What you should do -
Transcribe the following entries word for word. End with the line where "Within ML-HSE06, Te" appears.

*** Data extracts ***

Machine-learning estimates, not calculations

Within ML-HSE06, Te at a site normally held by O with Sn on the Si sublattice as its nearest neighbour in α-quartz SiO2 is found to have a binding energy of the -2 complex of 0.96 eV.

Within ML-HSE06, C in interstitial configuration with charge +4 in GeO2 (rutile) is found to have a migration barrier of 1.19 eV.

The Sb_Si substitutional defect immediately neighbouring one Mn atom in an interstitial position in silicon was studied in ML-estimated HSE06, where its pair binding energy at total charge +2 equals -0.22 eV.

Within surrogate HSE06, the Mg_B-V_B pair in c-BAs is found to have a pair binding energy for a Fermi level at mid-gap of 0.65 eV.

Pt migration by the interstitial mechanism in Al2O3 [R-3c] (corundum, charge +1) was studied in estimated HSE06, where its migration barrier equals 1.86 eV.

Within ML-predicted HSE06, the Cu_Y substitutional defect in the first coordination shell of Na at a site normally held by Y in cubic Y2O3 [Ia-3] (remark: shallow levels aren't counted) is found to have a (-1/-2) level measured from the valence band maximum of 1.51 eV.

A nearest-neighbor pair of interstitial Cr and a Cd atom occupying a Ga site in wurtzite GaN was studied in ML-predicted HSE06 (remark: shallow levels aren't counted), where its (+1/0) level measured from the valence band maximum equals 2.23 eV.

Within ML-estimated HSE06, an extra, interstitial H atom beside Sc in place of one Ga atom in In0.5Ga0.5As, with In and Ga in alternate (001) planes (the real alloy is mostly random) is found to have a neutral binding energy of 0.2 eV.

Within ML-estimated HSE06, the In-on-Zr substitution paired with substitutional W on the Zr site at nearest-neighbour distance in monoclinic ZrO2 [P21/c] (remark: shallow levels aren't counted) is found to have a ε(-1/-2) referenced to the valence band edge of 5 eV.

Interstitial vanadium complexed with a C substitutional on Ga in ZB GaAs was studied in estimated HSE06 (remark: shallow levels aren't counted), where its E$_{c}$ − ε(+3/+2) equals 1.29 eV.

Within surrogate HSE06, one Mg atom in place of a host Hf atom immediately neighbouring Ag occupying one Hf site in monoclinic HfO2 is found to have a binding energy of the complex formed via Ag_Hf(0) + Mg_Hf(+1) → Ag_Hf–Mg_Hf(+1) of 0.86 eV.

As on O's site next to a vacancy of O in ceria (CeO2) was studied in ML-HSE06, where its Fermi-level-dependent binding energy at mid-gap equals 0.75 eV.

The Hf_Zn-S_O pair in crystalline InGaZnO4, with Ga and Zn ordered in rows was studied in surrogate HSE06, where its neutral-state association energy equals -0.18 eV.

Within ML-predicted HSE06, C substituting for Al as a nearest neighbour of C on the N sublattice in w-AlN (remark: shallow levels aren't counted) is found to have a (0/-2) level measured from the valence band maximum of 4.6 eV.

Within ML-r2SCAN, Se in interstitial configuration, q = -2 in orthorhombic YF3 is found to have a kinetic barrier to long-range diffusion of 1.12 eV.

Interstitial Cr diffusion in SiC [P63mc] (4H, charge +3) was studied in ML-estimated r2SCAN, where its migration barrier equals 3.12 eV.

The Ti_Hf-Na_i complex in HfZrO4 [Pc] (an ordered alloy) was studied in ML-estimated HSE06 (remark: shallow levels aren't counted), where its +1/0 level relative to the VBM equals 3.42 eV.

Within ML-predicted HSE06, the Zr_Si-H_i complex in beta-Si3N4 [P63/m] (remark: shallow levels aren't counted) is found to have a ε(+1/-1) − E_V of 3.01 eV.

Within ML-predicted r2SCAN, interstitial Hf diffusion in TiO2 [P42/mnm] (rutile, charge +2) is found to have a migration energy of 1.82 eV.

S replacing an O atom next to Y on the Cu site in cuprite Cu2O was studied in ML-predicted HSE06 (remark: shallow levels aren't counted), where its position of the +2/0 level above the VBM equals 1.36 eV.

A single N atom replacing Ge as a nearest neighbour of Fe substituting for Ge in germanium was studied in ML-predicted HSE06, where its binding energy (positive if they attract) (Fe_Ge(0) + N_Ge(-1) → Fe_Ge–N_Ge(-1)) equals 0.86 eV.

O on Se's site next to interstitial H in zinc-blende ZnSe was studied in estimated HSE06, where its binding energy evaluated at the valence band's top equals 0.92 eV.

The nearest-neighbour configuration of Ca occupying one Sn site and interstitial Cl in rutile SnO2 [P42/mnm] was studied in ML-predicted HSE06 (remark: shallow levels aren't counted), where its transition level above valence band (+2/+1) equals 0.29 eV.

Within ML-estimated HSE06, a nearest-neighbor pair of an extra, interstitial Cr atom and Cu at a Zn site in wurtzite ZnO [P63mc] (remark: shallow levels aren't counted) is found to have a location of ε(+3/+2) above the valence band edge of 0.54 eV.

Bromine on the sulfur site paired with substitutional lanthanum on the zinc sublattice in zinc-blende ZnS was studied in surrogate HSE06 (remark: shallow levels aren't counted), where its +2/0 thermodynamic level (from VBM) equals 2.53 eV.

Within estimated HSE06, one Ga atom in place of a host O atom in the first coordination shell of substitutional Ba on the Mg site in rock-salt MgO is found to have a binding energy of the -1 complex of 0.5 eV.

Within ML-estimated HSE06, a single C vacancy with Se on the C sublattice as its nearest neighbour in cubic diamond (C) (remark: shallow levels aren't counted) is found to have a -1/-2 level below the conduction band minimum of 0.59 eV.

Within ML-predicted HSE06, a nearest-neighbor pair of a Ti atom occupying a Hf site and Nb at a Hf site in HfSiO4 [I41/amd] is found to have a binding energy at E_F = mid-gap of 0.17 eV.

The first-neighbour pair formed by one Li atom in an interstitial position and the N-on-O substitution in antiferrodistortive SrTiO3 was studied in ML-HSE06, where its fixed-charge binding energy for N_O(+2) + Li_i(+1) → N_O–Li_i(+3) equals -0.07 eV.

Within ML-estimated HSE06, one Cu atom in an interstitial position adjacent to the Sn-on-In substitution in bixbyite In2O3 is found to have a binding energy for Sn_In(+1) + Cu_i(+2) → Sn_In–Cu_i(+3) of -0.75 eV.

The F_i defect and a single Cl atom replacing As on neighbouring sites in zinc-blende AlAs was studied in surrogate HSE06 (remark: shallow levels aren't counted), where its location of ε(+1/-1) above the valence band edge equals 1.81 eV.

Within ML-HSE06, niobium replacing a silicon atom next to an oxygen interstitial in sinoite (Si2N2O) is found to have a binding energy with pair and constituents neutral of 2.1 eV.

Machine-learning estimates, not calculations

tetragonal Bi2O2Se (101) covered by tetragonal Sn (101)
functional: surrogate r²SCAN+rVV10
remark: this method failed a lab check: work of separation
work of separation: 0.62 J/m²

orthorhombic Mg2PN3 (100) covered by hexagonal TaSi2 (0001)
functional: surrogate r²SCAN+rVV10
remark: this method failed a lab check: work of separation
work of separation: 1.41 J/m²

orthorhombic Ni2Si (100) covered by tetragonal Pd4S (110)
functional: surrogate r²SCAN+rVV10
work of separation: 4.22 J/m²

rhombohedral Cs2O (0001) covered by rhombohedral KTbS2 (0001)
functional: surrogate r²SCAN+rVV10
work of separation: 0.46 J/m²

Al(111) on Ti-ended Ti3AlC2(0001) (312 MAX structure)
functional: surrogate r²SCAN+rVV10
remark: this method has passed no lab check, and failed one on pairs that react
work of separation: 3.68 J/m²

trigonal CaO2H2 (0001) covered by cubic Al (111)
functional: surrogate r²SCAN+rVV10
remark: this method failed a lab check: work of separation
work of separation: 0.28 J/m²

Pm-3m TbZn(110) on Fddd TiSi2(111)
functional: surrogate r²SCAN+rVV10
work of separation: 2.45 J/m²

orthorhombic AlO2H (100) covered by cubic ScAs (100)
functional: surrogate r²SCAN+rVV10
remark: this method failed a lab check: work of separation
work of separation: 0.36 J/m²

P6/mmm YCu5(10-10) on Pnma Ca2Ge(001)
functional: surrogate r²SCAN+rVV10
remark: this method failed a lab check: work of separation
work of separation: 1.66 J/m²

cubic TbHg (100) covered by cubic HoS (100)
functional: surrogate r²SCAN+rVV10
work of separation: 1.96 J/m²

tetragonal TiAl (001) covered by rhombohedral PdCoO2 (01-12)
functional: surrogate r²SCAN+rVV10
work of separation: 4.73 J/m²

hexagonal CdSe (10-10) covered by hexagonal YbSi2 (11-20)
functional: surrogate r²SCAN+rVV10
remark: this method failed a lab check: work of separation
work of separation: 0.89 J/m²

P42/mnm MgSb2O6(001) on P213 OsSi(110)
functional: surrogate r²SCAN+rVV10
work of separation: 3.78 J/m²

cubic SrCl2 (111) covered by trigonal MgI2 (0001)
functional: surrogate r²SCAN+rVV10
work of separation: 0.16 J/m²

cubic Mo (110) covered by hexagonal Zr3Al3C5 (0001)
functional: surrogate r²SCAN+rVV10
work of separation: 3.31 J/m²

P6/mmm SrPd5(10-10) on C2/c LiTa3O8(010)
functional: surrogate r²SCAN+rVV10
remark: this method failed a lab check: work of separation
work of separation: 1.58 J/m²

P63/mmc Pt2Si3(10-10) on P-3m1 Ta2C(01-11)
functional: surrogate r²SCAN+rVV10
work of separation: 2.94 J/m²

orthorhombic NiGe (011) covered by hexagonal Ti (0001)
functional: surrogate r²SCAN+rVV10
work of separation: 3.8 J/m²

cubic TiIr3 (111) covered by cubic ZrRh3 (100)
functional: surrogate r²SCAN+rVV10
work of separation: 4.81 J/m²

trigonal ZrTe2 (0001) covered by cubic PtIn2 (111)
functional: surrogate r²SCAN+rVV10
work of separation: 0.64 J/m²

P63/mmc Nb4AlC3(0001) on I4/mcm Ta2Si(101)
functional: surrogate r²SCAN+rVV10
work of separation: 4.35 J/m²

hexagonal Zr (10-11) covered by tetragonal Nb5Si3 (100)
functional: surrogate r²SCAN+rVV10
work of separation: 3.84 J/m²

I4/mmm SrGa4(101) on Fm-3m Rh(110)
functional: surrogate r²SCAN+rVV10
work of separation: 3.83 J/m²

orthorhombic LaLuO3 (100) covered by cubic NiAl (110)
functional: surrogate r²SCAN+rVV10
remark: this method failed a lab check: work of separation
work of separation: 1.6 J/m²

C2/m CuAl(001) on Fm-3m HoS(100)
functional: surrogate r²SCAN+rVV10
work of separation: 1.77 J/m²

cubic Co2MnSi (111) covered by cubic V3Sb (111)
functional: surrogate r²SCAN+rVV10
work of separation: 5.35 J/m²

rhombohedral Ni3C (10-14) covered by cubic Nb (100)
functional: surrogate r²SCAN+rVV10
work of separation: 4.97 J/m²

cubic InAs (110) covered by orthorhombic MoGe2 (001)
functional: surrogate r²SCAN+rVV10
remark: this method failed a lab check: work of separation
work of separation: 1.94 J/m²

rhombohedral KLuS2 (10-14) covered by tetragonal CoPt (100)
functional: surrogate r²SCAN+rVV10
remark: this method failed a lab check: work of separation
work of separation: 1.33 J/m²

orthorhombic Sn2S3 (001) covered by orthorhombic W2C (010)
functional: surrogate r²SCAN+rVV10
remark: this method failed a lab check: work of separation
work of separation: 2.48 J/m²

orthorhombic BaGeO3 (001) covered by tetragonal Co2B (110)
functional: surrogate r²SCAN+rVV10
remark: this method failed a lab check: work of separation
work of separation: 1.06 J/m²

P63/mmc Pt2B(0001) on I4/mmm SrO2(001)
functional: surrogate r²SCAN+rVV10
remark: this method failed a lab check: work of separation
work of separation: 0.93 J/m²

***

Output of the exercise -
Machine-learning estimates, not calculations

Within ML-HSE06, Te at a site normally held by O with Sn on the Si sublattice as its nearest neighbour in α-quartz SiO2 is found to have a binding energy of the -2 complex of 0.96 eV.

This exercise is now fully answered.